**PROMPT**
The answer must be every line of the records below that contains the word "left".

(Stored data entries)
# Properties predicted by machine learning for possibly hypothetical materials (not calculations)

Compound, Symmetry, Case, Method, Remark, Result
BiOCl, P4/nmm, -, ML-r2SCAN+rVV10, -, incompressibility 63 GPa
Tl4Ba2O7, I4/mcm, -, ML-DFT (r2SCAN), -, predicted bandgap energy 0.37 eV
CoNa6S4, P63mc, (11-20) facet, ML-DFT (r2SCAN), -, γ_surf 0.41 J m⁻²
As in Ta at 900 K, -, -, ML-DFT (r2SCAN), -, ΔG_seg (bulk → GB) -1.42 eV
NiFe3Ru4B8O24, P1, "neutral O monovacancy, O-rich", ML-DFT (r2SCAN), -, formation energy E_f 4.08 eV
Hf5Ge3(10-10) (P63/mcm) on a Gd2Ti2O7(110) (Fd-3m) substrate, -, -, ML-r2SCAN+rVV10 with HSE06 band edges, this method failed a lab check; 4f levels left out, electron Schottky barrier 0.50 eV
Os5As4S6, P21/c, "(100) surface, from the bulk band edges", ML-hybrid DFT (HSE06), -, VBM depth below vacuum 5.54 eV
ScGe2(010) (Cmcm) on an YOF(0001) (R-3m) substrate, -, -, ML-r2SCAN+rVV10 with HSE06 band edges, this method failed a lab check, electron Schottky barrier 1.40 eV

{"formula": "Y2CrO6", "sg": "P-1", "case": "(010) surface, from the bulk band edges", "xc": "ML-r2SCAN", "ionization potential [eV]": 7.14}
{"formula": "Ag2AlF5", "sg": "Immm", "case": "(100) surface plane, from the bulk band edges", "xc": "ML-HSE06", "ionization potential [eV]": 7.81}
{"formula": "SrBiCuSe3", "sg": "Cmcm", "case": "(010) surface plane, from the bulk band edges", "xc": "ML-r2SCAN+rVV10", "ionization potential [eV]": 3.79}
{"formula": "ZnSnAsP", "sg": "Cc", "case": "(31-1) surface plane, from the bulk band edges", "xc": "ML-r2SCAN", "ionization potential [eV]": 5.12}
{"formula": "Ta2CO7", "sg": "P-1", "case": "(012) surface plane, from the bulk band edges", "xc": "ML-r2SCAN+rVV10", "ionization potential [eV]": 8.64}
{"formula": "Na5SiO4", "sg": "Pnnm", "case": "(110) surface plane, from the bulk band edges", "xc": "ML-HSE06", "ionization potential [eV]": 2.97}
{"formula": "Na2GeAs2S6", "sg": "P-3", "case": "(01-12) surface, from the bulk band edges", "xc": "ML-r2SCAN+rVV10", "ionization potential [eV]": 5.84}
{"formula": "Ca2PMoO6", "sg": "C2/m", "case": "(111) surface, from the bulk band edges", "xc": "ML-r2SCAN+U", "ionization potential [eV]": 4.44}
{"formula": "Rb2VO2F3", "sg": "Pnma", "case": "(001) surface plane, from the bulk band edges", "xc": "ML-HSE06", "ionization potential [eV]": 6.59}
{"formula": "Na2Pr4O2Br9", "sg": "P2_1/m", "case": "(001) surface plane, from the bulk band edges", "xc": "ML-r2SCAN", "remark": "4f levels left out", "ionization potential [eV]": 3.21}
{"formula": "CdZnAs4", "sg": "P4_1", "case": "(110) surface plane, from the bulk band edges", "xc": "ML-r2SCAN", "ionization potential [eV]": 4.93}
{"formula": "HgY2Te2Se2", "sg": "P2/m", "case": "(100) surface plane, from the bulk band edges", "xc": "ML-r2SCAN+rVV10", "ionization potential [eV]": 5.54}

**WRITTEN RESPONSE**
Hf5Ge3(10-10) (P63/mcm) on a Gd2Ti2O7(110) (Fd-3m) substrate, -, -, ML-r2SCAN+rVV10 with HSE06 band edges, this method failed a lab check; 4f levels left out, electron Schottky barrier 0.50 eV
{"formula": "Na2Pr4O2Br9", "sg": "P2_1/m", "case": "(001) surface plane, from the bulk band edges", "xc": "ML-r2SCAN", "remark": "4f levels left out", "ionization potential [eV]": 3.21}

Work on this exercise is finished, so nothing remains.